WORK ORDER: Each line of the listing below that includes "energy" should be reported.

THE DATA:

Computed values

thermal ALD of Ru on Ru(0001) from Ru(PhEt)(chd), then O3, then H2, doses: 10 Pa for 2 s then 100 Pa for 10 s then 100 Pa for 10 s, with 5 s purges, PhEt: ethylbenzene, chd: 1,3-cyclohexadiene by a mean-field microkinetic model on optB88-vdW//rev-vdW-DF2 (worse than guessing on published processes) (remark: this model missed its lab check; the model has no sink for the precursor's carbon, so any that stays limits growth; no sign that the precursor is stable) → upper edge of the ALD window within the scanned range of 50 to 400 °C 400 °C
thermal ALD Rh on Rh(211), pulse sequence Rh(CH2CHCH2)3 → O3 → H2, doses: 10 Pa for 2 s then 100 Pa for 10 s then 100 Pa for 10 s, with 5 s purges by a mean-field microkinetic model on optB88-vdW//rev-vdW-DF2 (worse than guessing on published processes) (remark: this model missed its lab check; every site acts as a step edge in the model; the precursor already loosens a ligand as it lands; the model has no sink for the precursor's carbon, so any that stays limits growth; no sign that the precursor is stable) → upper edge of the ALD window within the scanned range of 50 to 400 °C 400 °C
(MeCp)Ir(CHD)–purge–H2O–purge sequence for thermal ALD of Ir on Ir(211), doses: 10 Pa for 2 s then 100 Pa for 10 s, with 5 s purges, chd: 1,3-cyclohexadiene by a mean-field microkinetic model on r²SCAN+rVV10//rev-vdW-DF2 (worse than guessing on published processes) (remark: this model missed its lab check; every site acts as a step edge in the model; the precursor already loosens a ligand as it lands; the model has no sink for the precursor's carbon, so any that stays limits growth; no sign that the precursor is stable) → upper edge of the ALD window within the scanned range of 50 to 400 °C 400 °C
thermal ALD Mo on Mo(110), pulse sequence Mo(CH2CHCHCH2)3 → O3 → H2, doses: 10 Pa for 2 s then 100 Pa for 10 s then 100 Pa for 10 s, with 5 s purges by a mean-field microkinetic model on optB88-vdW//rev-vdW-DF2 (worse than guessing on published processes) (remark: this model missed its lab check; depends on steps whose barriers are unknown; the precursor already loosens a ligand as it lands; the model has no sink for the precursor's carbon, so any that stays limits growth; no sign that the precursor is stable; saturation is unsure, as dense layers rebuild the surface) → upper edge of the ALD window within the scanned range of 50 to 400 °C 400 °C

==

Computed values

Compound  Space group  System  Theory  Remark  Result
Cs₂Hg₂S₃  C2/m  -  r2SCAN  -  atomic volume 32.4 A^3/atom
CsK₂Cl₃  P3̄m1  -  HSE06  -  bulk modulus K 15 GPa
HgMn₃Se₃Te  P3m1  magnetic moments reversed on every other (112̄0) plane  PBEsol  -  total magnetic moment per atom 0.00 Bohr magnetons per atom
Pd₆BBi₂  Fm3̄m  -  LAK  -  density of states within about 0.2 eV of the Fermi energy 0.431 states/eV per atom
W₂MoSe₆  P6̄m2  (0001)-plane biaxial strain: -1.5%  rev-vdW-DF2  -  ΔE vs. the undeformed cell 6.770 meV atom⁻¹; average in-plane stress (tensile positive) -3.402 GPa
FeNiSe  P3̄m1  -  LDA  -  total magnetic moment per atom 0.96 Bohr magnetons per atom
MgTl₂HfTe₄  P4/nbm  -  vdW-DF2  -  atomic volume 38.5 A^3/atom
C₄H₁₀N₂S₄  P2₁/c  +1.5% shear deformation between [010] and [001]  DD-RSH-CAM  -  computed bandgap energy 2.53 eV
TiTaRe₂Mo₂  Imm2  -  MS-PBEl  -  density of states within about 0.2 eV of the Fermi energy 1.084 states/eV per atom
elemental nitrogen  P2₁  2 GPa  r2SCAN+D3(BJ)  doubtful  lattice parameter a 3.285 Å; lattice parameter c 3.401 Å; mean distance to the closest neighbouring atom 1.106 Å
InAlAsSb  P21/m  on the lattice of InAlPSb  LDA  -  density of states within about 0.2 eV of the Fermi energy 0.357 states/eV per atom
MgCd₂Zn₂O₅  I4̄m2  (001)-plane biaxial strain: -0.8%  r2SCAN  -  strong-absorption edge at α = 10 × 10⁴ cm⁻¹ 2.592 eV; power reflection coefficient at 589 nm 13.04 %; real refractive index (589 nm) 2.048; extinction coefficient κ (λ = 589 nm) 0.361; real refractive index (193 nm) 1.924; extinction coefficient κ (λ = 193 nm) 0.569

* * *

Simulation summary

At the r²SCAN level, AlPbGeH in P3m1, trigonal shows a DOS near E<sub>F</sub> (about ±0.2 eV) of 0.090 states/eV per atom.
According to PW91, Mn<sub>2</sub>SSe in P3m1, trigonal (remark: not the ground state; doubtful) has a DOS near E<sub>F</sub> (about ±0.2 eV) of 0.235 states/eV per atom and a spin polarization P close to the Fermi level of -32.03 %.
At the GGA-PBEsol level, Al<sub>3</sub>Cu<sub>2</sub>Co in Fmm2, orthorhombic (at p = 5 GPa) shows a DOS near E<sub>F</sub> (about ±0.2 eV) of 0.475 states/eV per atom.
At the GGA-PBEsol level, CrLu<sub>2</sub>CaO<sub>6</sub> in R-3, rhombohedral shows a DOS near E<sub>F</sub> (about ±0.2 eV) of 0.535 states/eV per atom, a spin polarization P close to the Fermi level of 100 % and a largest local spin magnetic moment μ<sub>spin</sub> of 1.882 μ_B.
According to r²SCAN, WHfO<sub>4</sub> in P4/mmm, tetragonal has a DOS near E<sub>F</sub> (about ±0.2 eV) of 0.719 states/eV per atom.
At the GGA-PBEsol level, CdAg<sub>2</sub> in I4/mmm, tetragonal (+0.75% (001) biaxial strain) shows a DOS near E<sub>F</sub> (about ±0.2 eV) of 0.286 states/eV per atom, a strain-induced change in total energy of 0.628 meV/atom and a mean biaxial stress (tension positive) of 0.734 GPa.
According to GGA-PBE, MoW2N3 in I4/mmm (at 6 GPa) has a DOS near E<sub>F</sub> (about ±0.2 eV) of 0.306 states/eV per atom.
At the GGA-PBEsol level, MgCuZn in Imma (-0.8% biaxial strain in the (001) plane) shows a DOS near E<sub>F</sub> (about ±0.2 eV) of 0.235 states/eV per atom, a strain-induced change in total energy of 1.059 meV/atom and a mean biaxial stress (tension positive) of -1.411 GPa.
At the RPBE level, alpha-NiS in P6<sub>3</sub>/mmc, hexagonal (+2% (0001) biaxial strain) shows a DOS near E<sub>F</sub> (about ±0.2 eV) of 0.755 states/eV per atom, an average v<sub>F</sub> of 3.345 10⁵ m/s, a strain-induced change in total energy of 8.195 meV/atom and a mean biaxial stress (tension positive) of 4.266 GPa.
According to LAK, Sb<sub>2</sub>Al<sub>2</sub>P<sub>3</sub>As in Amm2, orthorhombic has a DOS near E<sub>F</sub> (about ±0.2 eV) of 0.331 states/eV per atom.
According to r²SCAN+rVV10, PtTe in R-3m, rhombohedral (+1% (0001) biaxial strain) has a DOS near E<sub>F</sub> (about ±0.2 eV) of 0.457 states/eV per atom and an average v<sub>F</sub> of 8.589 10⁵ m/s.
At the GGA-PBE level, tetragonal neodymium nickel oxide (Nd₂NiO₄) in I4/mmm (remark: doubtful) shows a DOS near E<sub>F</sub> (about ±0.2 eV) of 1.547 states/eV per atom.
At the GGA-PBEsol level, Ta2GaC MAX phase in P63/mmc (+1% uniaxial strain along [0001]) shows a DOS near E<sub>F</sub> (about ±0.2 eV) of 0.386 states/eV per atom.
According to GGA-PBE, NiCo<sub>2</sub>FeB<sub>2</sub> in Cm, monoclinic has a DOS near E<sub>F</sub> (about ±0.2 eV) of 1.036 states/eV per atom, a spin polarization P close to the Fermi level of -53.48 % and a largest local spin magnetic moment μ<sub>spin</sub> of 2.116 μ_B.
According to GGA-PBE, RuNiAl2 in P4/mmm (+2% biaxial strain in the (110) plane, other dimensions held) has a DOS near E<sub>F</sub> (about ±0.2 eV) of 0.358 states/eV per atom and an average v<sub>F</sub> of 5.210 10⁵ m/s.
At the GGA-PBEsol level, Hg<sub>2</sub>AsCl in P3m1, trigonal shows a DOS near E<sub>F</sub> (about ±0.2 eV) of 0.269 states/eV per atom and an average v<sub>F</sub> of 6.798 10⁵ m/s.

EXPECTED ANSWER:
Pd₆BBi₂  Fm3̄m  -  LAK  -  density of states within about 0.2 eV of the Fermi energy 0.431 states/eV per atom
C₄H₁₀N₂S₄  P2₁/c  +1.5% shear deformation between [010] and [001]  DD-RSH-CAM  -  computed bandgap energy 2.53 eV
TiTaRe₂Mo₂  Imm2  -  MS-PBEl  -  density of states within about 0.2 eV of the Fermi energy 1.084 states/eV per atom
InAlAsSb  P21/m  on the lattice of InAlPSb  LDA  -  density of states within about 0.2 eV of the Fermi energy 0.357 states/eV per atom
At the GGA-PBEsol level, CdAg<sub>2</sub> in I4/mmm, tetragonal (+0.75% (001) biaxial strain) shows a DOS near E<sub>F</sub> (about ±0.2 eV) of 0.286 states/eV per atom, a strain-induced change in total energy of 0.628 meV/atom and a mean biaxial stress (tension positive) of 0.734 GPa.
At the GGA-PBEsol level, MgCuZn in Imma (-0.8% biaxial strain in the (001) plane) shows a DOS near E<sub>F</sub> (about ±0.2 eV) of 0.235 states/eV per atom, a strain-induced change in total energy of 1.059 meV/atom and a mean biaxial stress (tension positive) of -1.411 GPa.
At the RPBE level, alpha-NiS in P6<sub>3</sub>/mmc, hexagonal (+2% (0001) biaxial strain) shows a DOS near E<sub>F</sub> (about ±0.2 eV) of 0.755 states/eV per atom, an average v<sub>F</sub> of 3.345 10⁵ m/s, a strain-induced change in total energy of 8.195 meV/atom and a mean biaxial stress (tension positive) of 4.266 GPa.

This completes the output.